> [TRY IT]: Below are some entries; set them all down exactly.
### SOURCE MATERIAL
C2La2Zn [#139]; MACE-MPA-0 (machine-learned potential); Voigt–Reuss–Hill shear modulus: 39.56 GPa; isotropic Young's modulus in the Voigt–Reuss–Hill (VRH) scheme: 100.9 GPa; elastic constant C11: 117.0 GPa; elastic constant C12: 48.38 GPa; elastic constant C13: 47.67 GPa; elastic constant C33: 155.7 GPa
Cu3HfMn2 [#123]; r2SCAN (remark: doubtful); max. Γ phonon freq. (computed cell): 235.3 cm-1
Ag3AuHg2O8 [#2], -2% uniaxial strain parallel to [100]; SevenNet-0 (machine-learned potential); E(ε) − E(0): 1.554 meV atom⁻¹; applied uniaxial stress (σ > 0 for tension): -1.772 GPa
Pt5Ru [#65]; PET-OMat-S (machine-learned potential); lowest zone-centre optic mode frequency (negative when imaginary): 92.27 cm-1
VPd5 [Cmmm]; MEAM (force field); compression modulus: 213 GPa
Al6AsNP4 [#156], P = 2 GPa; M06-SX; calculated lowest direct band-gap energy E_dir: 1.209 eV; median optical excitation energy: 5.971 eV
Al3La2Pd4Si [#115]; SevenNet-0 (machine-learned potential); elastic constant C44: 14.01 GPa; isotropic Poisson ratio (VRH): 0.427; longitudinal sound speed in the polycrystalline material: 4.128 km/s; vt (polycrystal): 1.474 km/s; θD from elastic constants: 184.6 K
CuInLaSe2Te [#6]; HSE06; calculated band-gap energy: 0.00 eV
BrDyI [#11], in the LaIBr lattice; rVV10; magnetic moment: 1.43 μB/atom
Sc2IrRuCo4C2 [I4/mmm]; PET-OMat-S (machine-learned potential); elastic constant C44: 87.48 GPa; isotropic Poisson ratio (VRH): 0.293; longitudinal sound speed in the polycrystalline material: 6.223 km/s; vt (polycrystal): 3.368 km/s; θD from elastic constants: 488.3 K
TiRu3 [Pm-3m]; HSE06; ΔEf: -0.22 eV per atom
PtRh4Si2 [#166]; LDA+SOC; average DOS within approximately ±0.2 eV of the Fermi level: 0.664 states/eV per atom
AgBiSr [#187]; PET-MAD-S 1.6 (machine-learned potential); Voigt–Reuss–Hill shear modulus: 22.13 GPa; isotropic Young's modulus in the Voigt–Reuss–Hill (VRH) scheme: 55.84 GPa; elastic constant C11: 91.40 GPa; elastic constant C12: 37.28 GPa; elastic constant C13: 16.97 GPa; elastic constant C33: 49.85 GPa
C3Nb2Ti2 [#166]; MACE-MPA-0 (machine-learned potential); lowest zone-centre optic mode frequency (negative when imaginary): 81.43 cm-1
FeGe2LuZr [#12], in the ScZrFeGe2 lattice; WC; average DOS within approximately ±0.2 eV of the Fermi level: 0.675 states/eV per atom
Cd3Hg5O8 [P1], at 8 GPa; revTPSS; calculated lowest direct band-gap energy E_dir: 0.709 eV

MACE-MPA-0 (machine-learned potential) run on Al3N2P (P3m1) finished: C44 = 62.38 GPa, Poisson's ratio (Voigt–Reuss–Hill average) = 0.299, empirically predicted hardness H_V = 9.877 GPa, polycrystalline longitudinal elastic wave velocity v_l = 8.928 km/s, transverse wave speed c_T in a polycrystalline solid = 4.783 km/s, Θ_D (elastic) = 667.2 K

Ag3OsI2Br6 in C2/m, monoclinic; r²SCAN+rVV10; mean Bader charge (Ag) 0.49 e; mean Bader charge (Os) 1.14 e; mean Bader charge (I) -0.25 e; mean Bader charge (Br) -0.35 e
Cs2BO2(OH) in Pnma; r²SCAN; distance to the next valence band 0.00 eV
LaPt2Cu3 in Cmmm, orthorhombic; r²SCAN; permittivity at 633 nm (ε1) -4.2; permittivity at 633 nm (ε2) 26
Ta6Mn7 in R-3m, rhombohedral; r²SCAN; resistivity times mean free path along worst axis 29.9 ×10⁻¹⁶ Ω m²
RbNiPO4 in R-3, rhombohedral; r²SCAN+U; volume 14 Å³/atom
ZrCuZn5 in P4/mmm; r²SCAN; plasma frequency 5.13 eV; rms Fermi velocity 6.18 ×10⁵ m/s; resistivity times mean free path 12.5 ×10⁻¹⁶ Ω m²; lowest plasma frequency 4.96 eV; highest plasma frequency 5.21 eV; resistivity times mean free path along best axis 12.3 ×10⁻¹⁶ Ω m²
LaCu3Zn2 in Cmcm; r²SCAN; colour CIELAB (L*) 82; colour CIELAB (a*) -3; colour CIELAB (b*) 6; colour CIELAB (C*) 7
Ba2Ir3Al9 in Cmcm, orthorhombic; r²SCAN; nearest neighbours (Ir–Al) 2.57 Å; nearest neighbours (Ba–Al) 3.16 Å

1. MgTe (R-3m), +1% biaxial strain in the (0001) plane: r2SCAN+D3(BJ) (remark: without LO-TO splitting) top zone-centre optical mode 253 cm^-1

Calculated properties

At the r²SCAN+U level, CuBe2O2F (R-3m, no. 166) shows a crystallographic density D_x of 4.36 g/cm3 and a decomposition energy ΔE_d (compound minus competing phases) of 13 meV atom⁻¹.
######
> [EXPECTED ANSWER]:
C2La2Zn [#139]; MACE-MPA-0 (machine-learned potential); Voigt–Reuss–Hill shear modulus: 39.56 GPa; isotropic Young's modulus in the Voigt–Reuss–Hill (VRH) scheme: 100.9 GPa; elastic constant C11: 117.0 GPa; elastic constant C12: 48.38 GPa; elastic constant C13: 47.67 GPa; elastic constant C33: 155.7 GPa
Cu3HfMn2 [#123]; r2SCAN (remark: doubtful); max. Γ phonon freq. (computed cell): 235.3 cm-1
Ag3AuHg2O8 [#2], -2% uniaxial strain parallel to [100]; SevenNet-0 (machine-learned potential); E(ε) − E(0): 1.554 meV atom⁻¹; applied uniaxial stress (σ > 0 for tension): -1.772 GPa
Pt5Ru [#65]; PET-OMat-S (machine-learned potential); lowest zone-centre optic mode frequency (negative when imaginary): 92.27 cm-1
VPd5 [Cmmm]; MEAM (force field); compression modulus: 213 GPa
Al6AsNP4 [#156], P = 2 GPa; M06-SX; calculated lowest direct band-gap energy E_dir: 1.209 eV; median optical excitation energy: 5.971 eV
Al3La2Pd4Si [#115]; SevenNet-0 (machine-learned potential); elastic constant C44: 14.01 GPa; isotropic Poisson ratio (VRH): 0.427; longitudinal sound speed in the polycrystalline material: 4.128 km/s; vt (polycrystal): 1.474 km/s; θD from elastic constants: 184.6 K
CuInLaSe2Te [#6]; HSE06; calculated band-gap energy: 0.00 eV
BrDyI [#11], in the LaIBr lattice; rVV10; magnetic moment: 1.43 μB/atom
Sc2IrRuCo4C2 [I4/mmm]; PET-OMat-S (machine-learned potential); elastic constant C44: 87.48 GPa; isotropic Poisson ratio (VRH): 0.293; longitudinal sound speed in the polycrystalline material: 6.223 km/s; vt (polycrystal): 3.368 km/s; θD from elastic constants: 488.3 K
TiRu3 [Pm-3m]; HSE06; ΔEf: -0.22 eV per atom
PtRh4Si2 [#166]; LDA+SOC; average DOS within approximately ±0.2 eV of the Fermi level: 0.664 states/eV per atom
AgBiSr [#187]; PET-MAD-S 1.6 (machine-learned potential); Voigt–Reuss–Hill shear modulus: 22.13 GPa; isotropic Young's modulus in the Voigt–Reuss–Hill (VRH) scheme: 55.84 GPa; elastic constant C11: 91.40 GPa; elastic constant C12: 37.28 GPa; elastic constant C13: 16.97 GPa; elastic constant C33: 49.85 GPa
C3Nb2Ti2 [#166]; MACE-MPA-0 (machine-learned potential); lowest zone-centre optic mode frequency (negative when imaginary): 81.43 cm-1
FeGe2LuZr [#12], in the ScZrFeGe2 lattice; WC; average DOS within approximately ±0.2 eV of the Fermi level: 0.675 states/eV per atom
Cd3Hg5O8 [P1], at 8 GPa; revTPSS; calculated lowest direct band-gap energy E_dir: 0.709 eV

MACE-MPA-0 (machine-learned potential) run on Al3N2P (P3m1) finished: C44 = 62.38 GPa, Poisson's ratio (Voigt–Reuss–Hill average) = 0.299, empirically predicted hardness H_V = 9.877 GPa, polycrystalline longitudinal elastic wave velocity v_l = 8.928 km/s, transverse wave speed c_T in a polycrystalline solid = 4.783 km/s, Θ_D (elastic) = 667.2 K

Ag3OsI2Br6 in C2/m, monoclinic; r²SCAN+rVV10; mean Bader charge (Ag) 0.49 e; mean Bader charge (Os) 1.14 e; mean Bader charge (I) -0.25 e; mean Bader charge (Br) -0.35 e
Cs2BO2(OH) in Pnma; r²SCAN; distance to the next valence band 0.00 eV
LaPt2Cu3 in Cmmm, orthorhombic; r²SCAN; permittivity at 633 nm (ε1) -4.2; permittivity at 633 nm (ε2) 26
Ta6Mn7 in R-3m, rhombohedral; r²SCAN; resistivity times mean free path along worst axis 29.9 ×10⁻¹⁶ Ω m²
RbNiPO4 in R-3, rhombohedral; r²SCAN+U; volume 14 Å³/atom
ZrCuZn5 in P4/mmm; r²SCAN; plasma frequency 5.13 eV; rms Fermi velocity 6.18 ×10⁵ m/s; resistivity times mean free path 12.5 ×10⁻¹⁶ Ω m²; lowest plasma frequency 4.96 eV; highest plasma frequency 5.21 eV; resistivity times mean free path along best axis 12.3 ×10⁻¹⁶ Ω m²
LaCu3Zn2 in Cmcm; r²SCAN; colour CIELAB (L*) 82; colour CIELAB (a*) -3; colour CIELAB (b*) 6; colour CIELAB (C*) 7
Ba2Ir3Al9 in Cmcm, orthorhombic; r²SCAN; nearest neighbours (Ir–Al) 2.57 Å; nearest neighbours (Ba–Al) 3.16 Å

1. MgTe (R-3m), +1% biaxial strain in the (0001) plane: r2SCAN+D3(BJ) (remark: without LO-TO splitting) top zone-centre optical mode 253 cm^-1

Calculated properties

At the r²SCAN+U level, CuBe2O2F (R-3m, no. 166) shows a crystallographic density D_x of 4.36 g/cm3 and a decomposition energy ΔE_d (compound minus competing phases) of 13 meV atom⁻¹.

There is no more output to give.